EXERCISE —
From the line containing "indium cadmium titanium" down to the last line of the data, output each line word for word and include nothing else.

SUPPLIED DATA —
+ + + + +
- oxygen vacancy near the a-Al2O3/a-InGaZn4O7 interface, z = 6.4 Å into amorphous InGaZn4O7, with z = 0 at interface 1: HISS (remark: one site in one model; the glass itself may hold the carrier; a lower structure may be missing; the same calculation in HSE06 missed its lab check) transition level above valence band of amorphous InGaZn4O7 (+2/0) 2.61 eV
- Zn vacancy with added H near the interface of amorphous HfO2 on amorphous InGaZn4O7, z = 2.2 Å into amorphous InGaZn4O7, with z = 0 at interface 1: HSE (remark: one site in one model; the glass itself may hold the carrier; the passivant doesn't stay bonded at the defect; the defect moves or rebonds away from this site; includes a wider rearrangement of the stack; this method missed its lab check) transition level above valence band of amorphous InGaZn4O7 (+3/+2) 0.96 eV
Calculated properties

crystal, space group, system, theory, result
indium cadmium titanium chloride (InCdTiCl6), "P312, trigonal", "(11-20) facet, 13.2 Å thick film", r²SCAN, surface energy per unit area 0.1 J m-2
Ca-Ag compound Ca2Ag, "I4/mcm, tetragonal", -, HSE06, theoretical bandgap 0.0 eV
+ + + + +
RESPONSE TO THE TASK —
indium cadmium titanium chloride (InCdTiCl6), "P312, trigonal", "(11-20) facet, 13.2 Å thick film", r²SCAN, surface energy per unit area 0.1 J m-2
Ca-Ag compound Ca2Ag, "I4/mcm, tetragonal", -, HSE06, theoretical bandgap 0.0 eV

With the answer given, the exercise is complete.